= EXERCISE =
Give the number of lines in the data below that contain "their", with no other words.

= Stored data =
Calculated properties

| Compound | Symmetry | Case | Functional | Remark | Result |
|---|---|---|---|---|---|
| bare alpha-Al2O3 (0001) | - | C atom (bonded to 3 H and N; one of 2 alike) of intact adsorbed SiMe3(NMe2), coverage 0.73 per nm² | HSE06 ΔSCF on r2SCAN+rVV10 geometries | not checked against measurements | XPS chemical shift of C 1s with respect to C bonded to 3 H and one N in gaseous (dimethylamino)trimethylsilane -0.09 eV |
| AlN(0001) with NH3 adsorbed on a quarter of the first-layer Al atoms and NH2 on all the others | - | C atom (in C4HF5; bonded to 2 F and C) of reacted hexafluorobutadiene (split into C4HF5 (with H from the slab, on N) and F (with no bond to the surface)), coverage 1.00 per nm² | PBEsol ΔSCF on r2SCAN+rVV10 geometries | not checked against measurements; the slab has an unscreened polarization field; other products may be lower | C 1s core-electron binding energy shift (ΔCEBE) relative to C bound to 2 F and C in an isolated C4F6 molecule -2.77 eV |
| bare RuAl (110) substrate | - | C atom (bonded to H and 2 C, and to Ru of the surface) of intact adsorbed hexafluoroacetylacetone (enol), coverage 1.00 per nm² | RPBE ΔSCF on r2SCAN+rVV10 geometries | not checked against measurements | core-level C 1s binding-energy shift (relative to C bonded to H and 2 C in gaseous Hhfac, after adding the adsorbate-free surface's work function) -2.75 eV |
| bare (111)-oriented copper surface | - | C atom (in C6H6N; bonded to N and 2 C) of the adsorbed product of the step aniline → NHPh* + H* (aniline dissociates at a bond to H), coverage 1.14 per nm² | r2SCAN ΔSCF on r2SCAN+rVV10 geometries | not checked against measurements; the product may have lower forms | core-level C 1s binding-energy shift (relative to C bonded to N and 2 C in gaseous aniline, after adding the adsorbate-free surface's work function) -1.12 eV; initial-state part of the C 1s shift (relative to C bonded to N and 2 C in gaseous aniline, after adding the adsorbate-free surface's work function) 1.56 eV; final-state (screening) part of the C 1s shift (relative to C bonded to N and 2 C in gaseous aniline, after adding the adsorbate-free surface's work function) -2.68 eV |
| bare Mo(110) | - | C atom (in C2H6N; bonded to 3 H and N; one of 4 alike) of reacted Sn(NMe2)4 (split into C4H12N2Sn (on Mo) and 2 × C2H6N (on Mo)), coverage 0.89 per nm² | PBEsol ΔSCF on r2SCAN+rVV10 geometries | not checked against measurements; other products may be lower | ΔBE(C 1s) relative to C bound to 3 H and N in TDMASn vapor after adding the pre-adsorption work function φ -0.85 eV |
| α-cristobalite SiO2(101) slab with single (Q3) silanols at a coverage of 4.9 nm⁻² | - | C atom (in C2H6AlO3; bonded to 3 H and Al) of the adsorbed product of the step O-AlMe2* + O3 → O-AlMe(CH2-OOOH)* (earlier: AlMe3 monomer binds at O-H and loses Me as CH4), coverage 0.61 per nm² | PBEsol ΔSCF on r2SCAN+rVV10 geometries | not checked against measurements; the product may have lower forms | C 1s binding energy shift relative to C bonded to 3 H and Al in gas-phase trimethylaluminum -0.10 eV |
| amorphous HfO2 with 6.7 F per nm² | - | C atom (bonded to 2 C and N) of intact adsorbed aniline, coverage 0.84 per nm² | PBEsol ΔSCF on r2SCAN+rVV10 geometries | not checked against measurements; one small patch, and a learned potential made the glass; the surface is metastable, as it has a lower form | C 1s core-level shift (CLS) referenced to C bonded to N and 2 C atoms in gas-phase PhNH2 0.66 eV |
| (0001) face of wurtzite-structure ZnO after hydroxylation, carrying 5.6 OH bridges per nm² | - | C atom (in C2H6Al; bonded to 3 H and Al; C-Al 2.00 Å) of reacted AlMe2Cl (split into C2H6Al (on O) and Cl (on Zn)), coverage 0.92 per nm² | r2SCAN ΔSCF on r2SCAN+rVV10 geometries | not checked against measurements; the slab has an unscreened polarization field; other products may be lower | C 1s binding energy shift relative to C bonded to 3 H and Al in gas-phase AlMe2Cl -3.29 eV; initial-state part of the C 1s shift (relative to C bonded to 3 H and Al in gaseous AlMe2Cl) -1.77 eV; final-state (screening) part of the C 1s shift (relative to C bonded to 3 H and Al in gaseous AlMe2Cl) -1.52 eV |
| bare GaAs (110) substrate | - | C atom (bonded to 3 H and Si; one of 3 alike) of intact adsorbed SiMe3(NMe2), coverage 0.74 per nm² | r2SCAN ΔSCF on r2SCAN+rVV10 geometries | not checked against measurements | XPS chemical shift of C 1s with respect to C bonded to 3 H and one Si in gaseous (dimethylamino)trimethylsilane -0.12 eV; C 1s XPS binding energy shift due to initial-state effects, relative to C attached to 3 H and Si in N-(trimethylsilyl)dimethylamine (TMSDMA) vapor 1.23 eV; C 1s final-state shift relative to C bonded to 3 H and Si in gas-phase DMATMS -1.35 eV |
| tungstenite (tungsten(IV) sulfide) | P63/mmc, No. 194 | C-on-S substitution neighboring a H interstitial defect, 2H polytype, at the measured lattice, charge -1, atom: C with 1 H at 1.09 Å and 3 W at 2.11 Å, part of the defect | PBEsol ΔSCF on r2SCAN geometries | such values missed their lab check | C 1s core-level shift with respect to C_S in the -2 charge state 1.05 eV |
| bare Ru(0001) | - | C atom (bonded to H and 2 C, and to Ru of the surface; one of 2 alike) of intact adsorbed Mo(C6H6)2, coverage 0.99 per nm² | PBEsol ΔSCF on r2SCAN+rVV10 geometries | not checked against measurements; partly dissociated, with a bond stretched by over 18%; at best metastable, as a reacted form is lower | core-level C 1s binding-energy shift (relative to C bonded to H, 2 C and Mo in gaseous Mo(C6H6)2, after adding the adsorbate-free surface's work function) -0.40 eV |
| SiO2 on polar 4H-SiC surfaces | - | C atom (bonded to 1 H at 1.12 Å and 3 Si at 1.91 to 1.96 Å; bonded to the added H; 0.5 Å into the 4H-SiC from the interface at the C face (000-1) of 4H-SiC) at interstitial H (charge +1; at the interface at the C face (000-1) of 4H-SiC) in a stack | r2SCAN ΔSCF on HSE06 geometries | atoms' shifts narrowly missed their lab check; one small model of the interface | EB(C 1s, with defect) − EB(C 1s, same atom without defect) 1.77 eV |
| bare NiAl (110) substrate | - | C atom (bonded to 3 H and N; C-N 1.44 Å) of intact adsorbed Al(NMe2)3, coverage 1.08 per nm² | r2SCAN ΔSCF on r2SCAN+rVV10 geometries | not checked against measurements; the hole is probably overscreened in this small cell | core-level C 1s binding-energy shift (relative to C bonded to 3 H and N in gaseous Al(NMe2)3, after adding the adsorbate-free surface's work function) -1.18 eV; final-state (screening) part of the C 1s shift (relative to C bonded to 3 H and N in gaseous Al(NMe2)3, after adding the adsorbate-free surface's work function) -1.83 eV |
| hydroxylated bixbyite Y2O3(111), with 3.1 bridging OH per nm² | - | C atom (in C2H5S; bonded to 2 H, C and S) of the adsorbed product of the step OH* + EtSH → SEt* + H2O, coverage 0.52 per nm² | r2SCAN ΔSCF on r2SCAN+rVV10 geometries | not checked against measurements; the product may have lower forms | core-level C 1s binding-energy shift (relative to C bonded to 2 H, C and S in gaseous EtSH) -1.87 eV; initial-state part of the C 1s shift (relative to C bonded to 2 H, C and S in gaseous EtSH) -0.57 eV; final-state (screening) part of the C 1s shift (relative to C bonded to 2 H, C and S in gaseous EtSH) -1.30 eV |
| cubic diamond (carbon) | - | Ti substitutional, charge 0, atom: C with 4 C at 1.53 to 1.58 Å and 1 Ti at 2.54 Å, 2.5 Å from the defect | HSE06 ΔSCF on r2SCAN geometries | such values missed their lab check | C 1s core-level shift relative to the perfect crystal 0.53 eV |
| clean Si(100)-p(2×2) with buckled dimers | - | C atom (bonded to 3 C and N) of intact adsorbed tBuNH2, coverage 0.85 per nm² | HSE06 ΔSCF on r2SCAN+rVV10 geometries | not checked against measurements | core-level C 1s binding-energy shift (relative to C bonded to N and 3 C in gaseous tBuNH2) 0.55 eV |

= SOLUTION =
3